■ **How to complete this task**
Search the entries below for "force", and copy each line where it appears.

Entries provided section start

rhombohedral SnZn₂GeO₆ in R3, #146, (0001) plane strained biaxially by -1.5% / rigid-ion Morse (force field) / energy relative to the unstrained structure: 5.873 meV atom⁻¹ / half-trace of the in-plane stress tensor (compression negative): -6.258 GPa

First-principles data

DFT-PBEsol gives NiCs2H4 (100) (I4/mmm, tetragonal) (thickness t = 6.1 Å) an IP of 2.9 eV.
DFT-HSE06 gives Ir2TaZr (P4/mmm, tetragonal) an electronic density of states near the Fermi level (within about 0.4 eV) of 0.517 states/eV per atom.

Simulation summary

- Ca4Ir2Pt2C3N in Fmmm: GGA-PBEsol heat of formation -0.34 eV per atom
- K2PdO3 in C2/m: GGA-PBEsol heat of formation -0.95 eV per atom
- InGa2Al2N5 in I-4m2: BLYP+D3(BJ) (remark: doubtful: it includes the strain energy of another functional's geometry) heat of formation -1.04 eV per atom
- BaAg2SiS4 in I-42m: HSE heat of formation -1.05 eV per atom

HISS+SOC gives rhombohedral BaRh2Zn (11-20) (space group R3m) (4.4 Å thick) (remark: doubtful) a calculated direct band gap of 0.564 eV.

HSE12s gives orthorhombic ordered Cd0.6Zn0.4Se0.4Te0.6 (space group Imm2) a calculated direct band gap of 1.540 eV and a hole conductivity effective mass (directional harmonic mean) of 0.279 m₀.

HSE06 hybrid DFT gives tetragonal ordered HgS0.5Te0.5 (110) (space group I-42d) (8.8 Å thick) a calculated direct band gap of 1.453 eV.

HSE06 hybrid DFT predicts that the (110) surface of CaCuAs (space group I41md) (4.3 Å film) has a calculated direct band gap of 0.625 eV.

HISS gives the (100) surface of Sn2Ge3C (space group Imm2) (9.7 Å film) a calculated direct band gap of 0.630 eV.

HSE06 hybrid DFT gives tetragonal BaZnSe2 (101) (space group P4_2/m) (12.8 Å thick) a calculated direct band gap of 2.979 eV.

DFT-LDA gives a nanosheet of monoclinic ZrSn2S5Se (space group Cm) (1-layer) a calculated direct band gap of 0.781 eV.

r2SCAN meta-GGA gives trigonal ordered In0.25Ga0.5Al0.25P (11-20) (space group P3m1) (7.8 Å thick) a calculated direct band gap of 2.214 eV.

HSE06 hybrid DFT gives orthorhombic ordered Hg0.4Zn0.6S0.4Te0.6 (010) (space group Imm2) (8.5 Å thick) a calculated direct band gap of 1.353 eV.

HISS predicts that a (11-20) film of SrCuAs (about 8 Å thick (on the ordered crystal's own axes), with Sb for the outermost As) has a calculated direct band gap of 0.438 eV.

HISS predicts that hexagonal BiSF (space group P6_3mc) has a calculated direct band gap of 2.926 eV.

HISS gives monoclinic SrCuInS3 (010) (space group P2_1/m) (7.8 Å thick) a calculated direct band gap of 3.045 eV.

HSE06 hybrid DFT predicts that monoclinic RbAuSeS2 (space group C2/c) has a calculated direct band gap of 2.747 eV.

HSE06 hybrid DFT predicts that tetragonal Na3BrI2 (110) (space group I4/mmm) (6.3 Å thick) has a calculated direct band gap of 4.994 eV.

r²SCAN+D3(BJ)-ATM predicts that rhombohedral ordered Mg0.5Cd0.5Se0.5Te0.5 (11-20) (space group R3m) (8.8 Å thick) has a calculated direct band gap of 2.414 eV.

HISS gives orthorhombic Ag2S3 (010) (space group Fdd2) (12.3 Å thick) a calculated direct band gap of 2.951 eV.

DFT-LDA gives orthorhombic Al2GaPAs2 (010) (space group Imm2) (17.8 Å thick) a calculated direct band gap of 1.495 eV.

HISS+SOC gives the (100) surface of BaAgBi (space group P4/nmm) (5.0 Å film) a calculated direct band gap of 0.173 eV.

r2SCAN meta-GGA gives rhombohedral Mg2Pb3S4Se (11-20) (space group R-3m) (8.0 Å thick) (remark: doubtful: the cells may differ in a second way, such as a distortion that only some of them made, so their differences needn't come from the stated change) a calculated direct band gap of 2.024 eV.

GW (G0W0 from r²SCAN) gives the (100) surface of CdZn2Te3 (space group Cmc21) (6.6 Å film) a calculated direct band gap of 3.966 eV.

HISS predicts that monoclinic YO2 (010) (space group C2/m) (3.7 Å thick) has a calculated direct band gap of 4.919 eV.

r2SCAN meta-GGA gives tetragonal Cs2PdI2Cl4 (100) (space group I4/mmm) (16.1 Å thick) a calculated direct band gap of 1.054 eV.

vdW-DF3-opt2 gives orthorhombic ordered Si1.5Ge0.5C (100) (space group Pmn2_1) (9.3 Å thick) a calculated direct band gap of 0.455 eV.

HSE06 hybrid DFT predicts that monoclinic ordered Cd0.25Zn0.75S0.75Te0.25 (010) (space group Cm) (5.9 Å thick) has a calculated direct band gap of 3.045 eV.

Sr2AsBr [R-3m]; PET-OMAD-S (machine-learned potential); average volume per atom: 31.9 A^3/atom
Pd₆CuAu₂Zn₃ [Cmmm, no. 65], at 20 GPa; LDA (VWN); calculated band gap: 0.00 eV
Calculated properties

[RPBE] the (431) twin boundary in θ-CuAl2 (remark: not checked against measurements): EGB = 0.417 J/m²
[transition-state theory on optB88-vdW//r2SCAN+rVV10] amorphous MoO3 with 4.1 OH per nm² (a model of molybdenum's native oxide), reaction O-H* + Ru(tmm)(CO)3 → O-Ru(CO)3(tmm·H)* (Ru(tmm)(CO)3 = tricarbonyl(trimethylenemethane)ruthenium) at a full inhibitor layer of acetic acid (bound by AcOH + OH* → C2H3O2* + H2O; 4.1 per nm²), less one molecule per cell,, 1.46 nm² cell, gas at 10 Pa (remark: not checked against measurements; a structure isn't fully relaxed; from a constrained structure, not a true saddle; one patch of a glass that a learned potential made; the reference layer relaxed to a lower form; with estimated vibrations): Ea(from adsorbed state, 250 °C) in the Arrhenius rate law = 0.96 eV, base-10 logarithm of the unimolecular rate constant from the adsorbed state in s⁻¹ at 250 °C = 3.9, log10(k_rev/s⁻¹) at 250 °C = 2.9, log₁₀ of the forward reaction rate per surface site (s⁻¹) at 250 °C, back reaction ignored = -3.7
[CCSD(T) with measured sublimation enthalpies] reaction IrCp(CO)2(g) + 10 HCOOH(g) → Ir(s) + 17 CO(g) + 15/2 H2(g) + 5 H2O(g): reaction enthalpy ΔH at T = 298 K = 8.60 eV
[scalar-relativistic PBE0] isolated neutral Mn–W atom pair, lowest electronic state found, relative to the separated-atom limit (remark: not checked against measurements): pair potential V(r) at r = 0.3 Å = 10172.6 eV, pair potential V(r) at r = 0.35 Å = 6756.2 eV, pair potential V(r) at r = 0.4 Å = 4576.9 eV, pair potential V(r) at r = 0.45 Å = 3181.5 eV, pair potential V(r) at r = 0.5 Å = 2273.8 eV, pair potential V(r) at r = 0.6 Å = 1227.1 eV
[r2SCAN+rVV10] layered hexagonal (held flat) Al0.83Sc0.17N with In on 8.33% of the cation sites, stress-free, one quasi-random Al36Sc8In4N48 cell (remark: not checked against measurements): a-axis length = 3.394 Å, c = 4.293 Å
[r²SCAN] Mo3Al in Pm-3n, off-center H on Al's site: relaxation volume V_rel calculated with a supercell of 216 lattice sites = -4.8 Å3, shortest defect–Mo distance = 1.95 Å, off-centre displacement of the H defect atom from its site = 1.18 Å, Q_Bader(H), defect atom = -0.40 e
[LAK + Boltzmann transport with a constant mean free path] Y5Si3 in P63/mcm, r2SCAN structure (remark: the same calculation in r2SCAN missed its lab check): low-field ordinary Hall constant at 295 K for a field applied along the a direction (positive if hole-like) = -10.3 ×10⁻¹⁰ m³/C, low-field ordinary Hall coeff. (295 K, B ∥ c, n-type negative) = -26.4 ×10⁻¹⁰ m³/C, low-field ordinary Hall constant at 295 K, averaged over field directions (positive if hole-like) = -15.7 ×10⁻¹⁰ m³/C
[r2SCAN+rVV10//rev-vdW-DF2] reaction Ru(PhEt)* + O* → Ru(cyclo[C(CH2CH2)CHCHCHCHCH])* + OH* on Ru(10-15), PhEt: ethylbenzene (remark: this method puts whole depositions too far uphill): ΔEr (each adsorbed species calculated separately) = 0.07 eV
The (0 1 0) face of monoclinic BiFO3S (P2_1/m) (10.6 Å thick) was studied in GGA-PBEsol, where its surface energy equals 0.3 J/m².

The (001) surface of RbCuTe3 (C2/c) (3.8 Å film) was studied in r2SCAN+SOC, where its surface energy equals 0.2 J/m².

The (100) surface of LaRhPdSbAs (P4/nmm) (17.9 Å film) was studied in r²SCAN, where its surface energy equals 1.1 J/m².

Within mBEEF, the (1 0 0) face of tetragonal TiW4 (I4/m) (10.6 Å thick) (remark: doubtful: it includes the strain energy of another functional's geometry) is found to have a surface energy of 3.5 J/m².

The (1 0 0) face of tetragonal Au4In (I4/m) (13.2 Å thick) was studied in PET-OMat-S (machine-learned potential), where its surface energy equals 0.7 J/m².

The (1 0 0) face of tetragonal HfInPtRh (I-4m2) (6.3 Å thick) was studied in MACE-MPA-0 (machine-learned potential), where its surface energy equals 1.4 J/m².

The (1 0 0) face of tetragonal Br5Cs2ITi (I4mm) (15.3 Å thick) was studied in PET-MAD-S 1.6 (machine-learned potential), where its surface energy equals 0.1 J/m².

Within GGA-PBEsol, the (1 1 0) face of tetragonal Fe3Pd5 (P4/mmm) (7.6 Å thick) is found to have a surface energy of 2.1 J/m².

Within GGA-PBEsol, the (1 1 0) face of monoclinic AlAu6Pd2 (C2/m) (8.7 Å thick) is found to have a surface energy of 1.4 J/m².

The (11-20) face of rhombohedral AuBaPd2 (R-3m) (11.6 Å thick) was studied in HISS (remark: doubtful: it includes the strain energy of another functional's geometry), where its surface energy equals 0.8 J/m².

Within r²SCAN, the (10-10) face of hexagonal rhenium trioxide (P6/mmm) (12.3 Å thick) is found to have a surface energy of 1.1 J/m².

The (0 0 1) face of orthorhombic AuBa2Se (Pmmn) (9.4 Å thick) was studied in r²SCAN, where its surface energy equals 0.6 J/m².

The (1 0 0) face of tetragonal AlLaMgPd2 (P4/nmm) (10.7 Å thick) was studied in HSE (remark: doubtful: it includes the strain energy of another functional's geometry), where its surface energy equals 1.0 J/m².

The (0 0 1) face of triclinic Nb3TaTi2 (P-1) (13.8 Å thick) was studied in vdW-DF-cx (remark: doubtful: it includes the strain energy of another functional's geometry), where its surface energy equals 2.6 J/m².

The (1 1 1) face of cubic Co3V (Pm-3m) (10.0 Å thick) was studied in MEAM (force field), where its surface energy equals 2.1 J/m².

The (0 0 1) face of monoclinic Au2PdSn2 (C2/c) (9.8 Å thick) was studied in PET-OMat-S (machine-learned potential), where its surface energy equals 0.6 J/m².

Within HSE, the (1 1 0) face of tetragonal HfMgZnZr (P4mm) (10.9 Å thick) (remark: doubtful: it includes the strain energy of another functional's geometry) is found to have a surface energy of 1.5 J/m².

Within r²SCAN, the (010) surface of Cu2V2O7 (Fdd2) (15.2 Å film) (remark: not the ground state) is found to have a surface energy of 0.5 J/m².

Within r²SCAN, the (1 1 0) face of tetragonal Ir5W4Zn (P4/mmm) (7.8 Å thick) is found to have a surface energy of 3.4 J/m².

The (100) surface of MoPtNi2 (I-4m2) (7.3 Å film) was studied in HSE (remark: doubtful: it includes the strain energy of another functional's geometry), where its surface energy equals 2.7 J/m².

Within HSEsol, the (001) surface of NbNi2 (I4/mmm) (15.6 Å film) (remark: doubtful: it includes the strain energy of another functional's geometry) is found to have a surface energy of 2.8 J/m².

The (1 1 1) face of cubic Pb3Yb (Pm-3m) (5.6 Å thick) was studied in HISS+SOC (remark: doubtful: it includes the strain energy of another functional's geometry), where its surface energy equals 0.4 J/m².

The (0 1 0) face of monoclinic cadmium stannate (C2/m) (8.2 Å thick) was studied in HSE, where its surface energy equals 0.9 J/m².

The (11-20) surface of CuH (P63mc) (5.7 Å film) was studied in DFT-LDA (remark: doubtful: it includes the strain energy of another functional's geometry), where its surface energy equals 0.6 J/m².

Entries provided section end

■ **Result of the task**
rhombohedral SnZn₂GeO₆ in R3, #146, (0001) plane strained biaxially by -1.5% / rigid-ion Morse (force field) / energy relative to the unstrained structure: 5.873 meV atom⁻¹ / half-trace of the in-plane stress tensor (compression negative): -6.258 GPa
The (1 1 1) face of cubic Co3V (Pm-3m) (10.0 Å thick) was studied in MEAM (force field), where its surface energy equals 2.1 J/m².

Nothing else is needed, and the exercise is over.